EXERCISE REQUIREMENTS >>
Using the entries that follow, give only the number of lines with the word "facet" in them.

-------- AVAILABLE RECORDS

{"compound": "(0001)-oriented 4H-copper surface", "space_group": "P6_3/mmc, hexagonal", "system": "film 4.1 angstroms in thickness", "observed": "Cu (Fm-3m): mean surface energy 1.65 J/m² (solid-vapour)", "method": "EAM (force field)", "specific surface energy [J/m2]": 1.18}
{"compound": "(10-10)-oriented ScNbC2 surface", "space_group": "R-3m, rhombohedral", "system": "film 5.5 angstroms in thickness", "method": "DFT (PBEsol)", "specific surface energy [J/m2]": 3.83}
{"compound": "(010)-oriented MgAl5 surface", "space_group": "C2/m, monoclinic", "system": "film 7.3 angstroms in thickness", "method": "DFT (PBEsol)", "specific surface energy [J/m2]": 1.04}
{"compound": "In2S3", "space_group": "R-3c", "system": "(0001) surface, 8.9 Å film", "method": "MACE-MPA-0 (machine-learned potential)", "specific surface energy [J/m2]": 0.00}
{"compound": "niobium arsenide (NbAs)", "space_group": "I4_1md, tetragonal", "system": "(100) facet, film 5.2 angstroms in thickness", "method": "PET-OMat-S (machine-learned potential)", "remark": "doubtful: the cell's symmetry or starting geometry may have kept it from a lower structure", "specific surface energy [J/m2]": 2.17}
{"compound": "aluminum (Al)", "space_group": "R-3m, rhombohedral", "system": "(10-11) facet, film 5.8 angstroms in thickness", "observed": "Al (fcc, Fm-3m): mean surface energy 1.169 J/m² (polycrystal, ultrasonic measurement)", "method": "PET-OMat-S (machine-learned potential)", "specific surface energy [J/m2]": 0.70}
{"compound": "(100)-oriented CoFe surface", "space_group": "Cmmm, orthorhombic", "system": "film 4.2 angstroms in thickness", "method": "MACE-MPA-0 (machine-learned potential)", "specific surface energy [J/m2]": 2.56}
{"compound": "(11-20)-oriented Ga2AlP2As surface", "space_group": "P3m1, trigonal", "system": "film 3.9 angstroms in thickness", "method": "DFT (PBE)", "specific surface energy [J/m2]": 0.56}
{"compound": "(001)-oriented rock-salt scandium mononitride surface", "system": "film 13.5 angstroms in thickness", "method": "DFT (PBE)", "remark": "doubtful: it includes the strain energy of another functional's geometry", "specific surface energy [J/m2]": 1.23}
{"compound": "(11-20)-oriented Mg2Sb3 surface", "space_group": "P-3m1, trigonal", "system": "film 7.2 angstroms in thickness", "method": "r2SCAN meta-GGA", "remark": "doubtful: it includes the strain energy of another functional's geometry", "specific surface energy [J/m2]": 0.39}
{"compound": "(010)-oriented ordered TaW1.5Mo0.5 surface", "space_group": "Cmm2, orthorhombic", "system": "film 9.1 angstroms in thickness", "method": "DFT (PBEsol)", "specific surface energy [J/m2]": 3.13}
{"compound": "(110)-oriented TiMoSi4 surface", "space_group": "F222, orthorhombic", "system": "film 8.2 angstroms in thickness", "method": "DFT (PBEsol)", "remark": "doubtful: it includes the strain energy of another functional's geometry", "specific surface energy [J/m2]": 2.59}
{"compound": "(10-10)-oriented TiNbRu4Al2 surface", "space_group": "R-3m, rhombohedral", "system": "film 5.0 angstroms in thickness", "method": "DFT (PBE)", "remark": "doubtful: it includes the strain energy of another functional's geometry", "specific surface energy [J/m2]": 2.67}
{"compound": "Ni2B", "space_group": "I4/mcm", "system": "(100) surface, 7.5 Å film", "method": "DFT (PBE)", "specific surface energy [J/m2]": 2.62}
{"compound": "(11-20)-oriented TiCuAl3 surface", "space_group": "P3m1, trigonal", "system": "film 6.2 angstroms in thickness", "method": "PET-OMat-S (machine-learned potential)", "specific surface energy [J/m2]": 1.26}
{"compound": "(11-20)-oriented HfSn surface", "space_group": "R-3m, rhombohedral", "system": "film 9.6 angstroms in thickness", "method": "PET-MAD-S 1.6 (machine-learned potential)", "specific surface energy [J/m2]": 1.33}
{"compound": "(0001)-oriented hcp thallium metal surface", "system": "film 8.3 angstroms in thickness", "observed": "Tl (phase not stated): mean surface energy 0.56 J/m² (553 K)", "method": "DFT (PBEsol)", "remark": "doubtful: it includes the strain energy of another functional's geometry", "specific surface energy [J/m2]": 0.41}
{"compound": "Al2PAs", "space_group": "P3m1", "system": "(11-20) surface, 9.8 Å film", "method": "PET-MAD-S 1.6 (machine-learned potential)", "specific surface energy [J/m2]": 0.82}
{"compound": "(110)-oriented half-Heusler NiMnSb surface", "space_group": "F-43m, cubic", "system": "film 4.2 angstroms in thickness", "method": "DFT (PBE)", "specific surface energy [J/m2]": 1.16}
{"compound": "(110)-oriented NbRuCoAl surface", "space_group": "P4mm, tetragonal", "system": "film 8.7 angstroms in thickness", "method": "r2SCAN meta-GGA", "remark": "doubtful: it includes the strain energy of another functional's geometry", "specific surface energy [J/m2]": 1.89}
{"compound": "(110)-oriented rutile germania surface", "system": "film 9.4 angstroms in thickness", "method": "r2SCAN meta-GGA", "specific surface energy [J/m2]": 1.27}
{"compound": "(10-10)-oriented δ′-niobium mononitride surface", "space_group": "P6_3/mmc, hexagonal", "system": "film 7.7 angstroms in thickness", "method": "optB88-vdW", "remark": "doubtful: it includes the strain energy of another functional's geometry", "specific surface energy [J/m2]": 2.50}
{"compound": "CuPt-ordered InGaAs2", "space_group": "R3m", "system": "(11-20) surface, 4.2 Å film", "method": "DFT (PBE)", "specific surface energy [J/m2]": 0.36}
{"compound": "CuPt-ordered GaAlAs2", "space_group": "R3m", "system": "(11-20) surface, 6.0 Å film", "method": "DFT (PBEsol)", "specific surface energy [J/m2]": 0.80}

----------------

SOLUTION FOR THIS EXERCISE >>
2